Quote exactly the lines from the start of the entries to the one with "B2GP-PLYP-D3(BJ)//ωB97X-D3(BJ) run on", both ends included.

########

Calculated properties

B2GP-PLYP-D3(BJ)//ωB97X-D3(BJ) run on gaseous AlMe(OiPr), name: isopropoxo(methyl)aluminium (remark: not checked against measurements) finished: ionization energy without geometry relaxation = 7.16 eV, adiabatic ionization potential = 6.20 eV, vertical electron affinity EA_v = 0.74 eV, adiabatic electron affinity (EA_a) = 1.05 eV, VDE of the anion = 1.31 eV
transition-state theory on ωB97M-V//r²SCAN+rVV10 with a CCSD(T) cluster correction run on amorphous SiO2 surface bearing 4.1 OH groups per nm², reaction OH* + EtSH → SEt* + H2O (surface group's replacement), surface supercell of 1.45 nm² (remark: not checked against measurements; one patch of a glass that a learned potential made) finished: log₁₀ of the rate of crossing the barrier from the gas, per free site, in s⁻¹, at p = 1 Torr and T = 100 °C = -18.7, log₁₀ of the rate of crossing the barrier from the gas, per free site, in s⁻¹, at p = 1 Torr and T = 200 °C = -14.7, log₁₀ of the rate of crossing the barrier from the gas, per free site, in s⁻¹, at p = 1 Torr and T = 300 °C = -12.0, log₁₀ of the rate of crossing the barrier from the gas, per free site, in s⁻¹, at p = 1 Torr and T = 400 °C = -10.2, log10 of the surface reaction rate constant in s⁻¹, starting from the adsorbed state, at 100 °C = -16.1, log10 of the surface reaction rate constant in s⁻¹, starting from the adsorbed state, at 200 °C = -10.3
HSE06 on r²SCAN geometries run on amorphous In-Ga-Zn oxide (In:Ga:Zn = 2:1:2), O atom (bonded to 3 In and 1 Zn; 2.00 Å from the defect) at interstitial H (charge -1; as a hydroxyl; nearest metals Zn at 2.6 Å, In at 2.7 Å, In at 2.7 Å, Zn at 2.9 Å and In at 2.9 Å) (remark: such values missed their lab check; a learned potential made the glass; it may ionize in a larger cell; metals trap two of the electrons, and in HSE06 such forms are almost never as stable as charge +1) finished: C_Q(¹⁷O) = -3.06 MHz
RPBE//rev-vdW-DF2 run on CHC adlayer on the Al/Sc-terminated Al3Sc(111) surface, A = 1.16 nm² (remark: not checked against measurements; the surface itself rearranges; may be far too high, as forms that rebuild the surface were set aside) finished: E_form per adsorbate (mean, 10.3 nm⁻², reference states CH4(g), H2(g)) = 4.29 eV
rev-vdW-DF2 run on surface step Si3H8* + Cl* ⟶ SiH3SiH2SiH2* + HCl* on tetragonal MoSi2(112) terminated by Si (remark: not checked against measurements) finished: ΔE_rxn (species adsorbed separately) = 0.59 eV
r²SCAN on r²SCAN+rVV10 geometries run on hydroxyl-covered monoclinic HfO2(001) with a bridging OH density of 7.6 × 10¹⁴ cm⁻², surface O atom (bonded to 2 Hf, and to Hf of the adsorbate; 0.7 Å below the adsorbate-free surface's top heavy atom) beside the adsorbed product of the step O-H* + HfCl4 → O-HfCl3* + HCl, 0.95 nm⁻² coverage (remark: the product may have lower forms) finished: O Bader charge (ground state) = -1.32 e, Q_Bader of O (final state, incl. core-hole charge) = -0.80 e
harmonic transition-state theory on RPBE//rev-vdW-DF2 run on decomposition of CH3OH* to CH2OH* + H* on the (10-15) surface of ruthenium precovered with ethylbenzene at 1.8 molecules per square nanometer, 1.69 nm² cell, PhEt: ethylbenzene (remark: any barrier to entering the layer is left out) finished: log10 γ (reaction probability per gas-phase collision with the surface, no blocking by the layer, 300 °C) = -10.4
r²SCAN+rVV10 run on perovskite compound GdScO3, P21/m film in (001) orientation, strained +1% along both in-plane directions, a ≤ b in the pseudocubic basis (remark: this method missed its lab check; r2SCAN+rVV10 missed a lab check of how strain shifts anatase's soft mode) finished: frequency of the a-polarised soft phonon = 170 cm⁻¹, soft-mode frequency along the b axis = 126 cm⁻¹, soft-mode wavenumber along c = 170 cm⁻¹, Δε_soft/ε_ion along a = 0.29, soft-mode fraction of the ionic dielectric tensor component ε_ion,bb = 0.58, soft-mode share of the c-axis lattice permittivity = 0.24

########

Solution:
Calculated properties

B2GP-PLYP-D3(BJ)//ωB97X-D3(BJ) run on gaseous AlMe(OiPr), name: isopropoxo(methyl)aluminium (remark: not checked against measurements) finished: ionization energy without geometry relaxation = 7.16 eV, adiabatic ionization potential = 6.20 eV, vertical electron affinity EA_v = 0.74 eV, adiabatic electron affinity (EA_a) = 1.05 eV, VDE of the anion = 1.31 eV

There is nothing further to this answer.